- [HOW TO COMPLETE THIS TASK]:
Output every line of the data exactly as it appears.

(Stored data entries)
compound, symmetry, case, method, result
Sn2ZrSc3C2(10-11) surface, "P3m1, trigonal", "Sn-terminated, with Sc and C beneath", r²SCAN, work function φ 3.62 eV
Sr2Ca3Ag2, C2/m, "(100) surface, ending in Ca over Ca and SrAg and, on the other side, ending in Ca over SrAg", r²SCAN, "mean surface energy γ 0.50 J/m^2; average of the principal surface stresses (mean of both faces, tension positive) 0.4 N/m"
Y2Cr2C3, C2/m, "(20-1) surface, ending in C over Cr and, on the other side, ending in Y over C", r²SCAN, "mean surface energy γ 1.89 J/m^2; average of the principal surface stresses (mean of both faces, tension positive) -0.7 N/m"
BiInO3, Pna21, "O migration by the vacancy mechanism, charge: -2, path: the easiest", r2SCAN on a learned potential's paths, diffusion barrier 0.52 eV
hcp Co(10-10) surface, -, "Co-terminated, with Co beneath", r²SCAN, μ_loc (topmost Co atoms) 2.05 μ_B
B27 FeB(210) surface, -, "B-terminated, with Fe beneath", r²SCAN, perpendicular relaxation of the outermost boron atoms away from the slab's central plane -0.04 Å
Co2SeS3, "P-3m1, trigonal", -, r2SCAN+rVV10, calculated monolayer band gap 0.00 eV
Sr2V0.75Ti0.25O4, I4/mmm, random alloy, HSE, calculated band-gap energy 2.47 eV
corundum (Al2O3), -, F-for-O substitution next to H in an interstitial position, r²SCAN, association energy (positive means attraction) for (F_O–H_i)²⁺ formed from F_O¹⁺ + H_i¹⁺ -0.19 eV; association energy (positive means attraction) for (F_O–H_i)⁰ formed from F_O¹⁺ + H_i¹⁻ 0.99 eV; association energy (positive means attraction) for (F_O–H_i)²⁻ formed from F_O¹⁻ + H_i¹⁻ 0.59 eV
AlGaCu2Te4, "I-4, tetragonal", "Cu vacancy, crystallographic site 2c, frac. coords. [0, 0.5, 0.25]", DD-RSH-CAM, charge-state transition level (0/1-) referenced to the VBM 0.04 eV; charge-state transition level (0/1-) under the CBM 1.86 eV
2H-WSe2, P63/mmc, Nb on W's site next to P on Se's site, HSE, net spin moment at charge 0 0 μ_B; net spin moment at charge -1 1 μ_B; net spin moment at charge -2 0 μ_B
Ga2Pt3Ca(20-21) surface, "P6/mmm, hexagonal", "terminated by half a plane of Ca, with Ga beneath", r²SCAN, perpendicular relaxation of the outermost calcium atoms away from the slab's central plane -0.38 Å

- [PROBLEM SOLUTION]:
compound, symmetry, case, method, result
Sn2ZrSc3C2(10-11) surface, "P3m1, trigonal", "Sn-terminated, with Sc and C beneath", r²SCAN, work function φ 3.62 eV
Sr2Ca3Ag2, C2/m, "(100) surface, ending in Ca over Ca and SrAg and, on the other side, ending in Ca over SrAg", r²SCAN, "mean surface energy γ 0.50 J/m^2; average of the principal surface stresses (mean of both faces, tension positive) 0.4 N/m"
Y2Cr2C3, C2/m, "(20-1) surface, ending in C over Cr and, on the other side, ending in Y over C", r²SCAN, "mean surface energy γ 1.89 J/m^2; average of the principal surface stresses (mean of both faces, tension positive) -0.7 N/m"
BiInO3, Pna21, "O migration by the vacancy mechanism, charge: -2, path: the easiest", r2SCAN on a learned potential's paths, diffusion barrier 0.52 eV
hcp Co(10-10) surface, -, "Co-terminated, with Co beneath", r²SCAN, μ_loc (topmost Co atoms) 2.05 μ_B
B27 FeB(210) surface, -, "B-terminated, with Fe beneath", r²SCAN, perpendicular relaxation of the outermost boron atoms away from the slab's central plane -0.04 Å
Co2SeS3, "P-3m1, trigonal", -, r2SCAN+rVV10, calculated monolayer band gap 0.00 eV
Sr2V0.75Ti0.25O4, I4/mmm, random alloy, HSE, calculated band-gap energy 2.47 eV
corundum (Al2O3), -, F-for-O substitution next to H in an interstitial position, r²SCAN, association energy (positive means attraction) for (F_O–H_i)²⁺ formed from F_O¹⁺ + H_i¹⁺ -0.19 eV; association energy (positive means attraction) for (F_O–H_i)⁰ formed from F_O¹⁺ + H_i¹⁻ 0.99 eV; association energy (positive means attraction) for (F_O–H_i)²⁻ formed from F_O¹⁻ + H_i¹⁻ 0.59 eV
AlGaCu2Te4, "I-4, tetragonal", "Cu vacancy, crystallographic site 2c, frac. coords. [0, 0.5, 0.25]", DD-RSH-CAM, charge-state transition level (0/1-) referenced to the VBM 0.04 eV; charge-state transition level (0/1-) under the CBM 1.86 eV
2H-WSe2, P63/mmc, Nb on W's site next to P on Se's site, HSE, net spin moment at charge 0 0 μ_B; net spin moment at charge -1 1 μ_B; net spin moment at charge -2 0 μ_B
Ga2Pt3Ca(20-21) surface, "P6/mmm, hexagonal", "terminated by half a plane of Ca, with Ga beneath", r²SCAN, perpendicular relaxation of the outermost calcium atoms away from the slab's central plane -0.38 Å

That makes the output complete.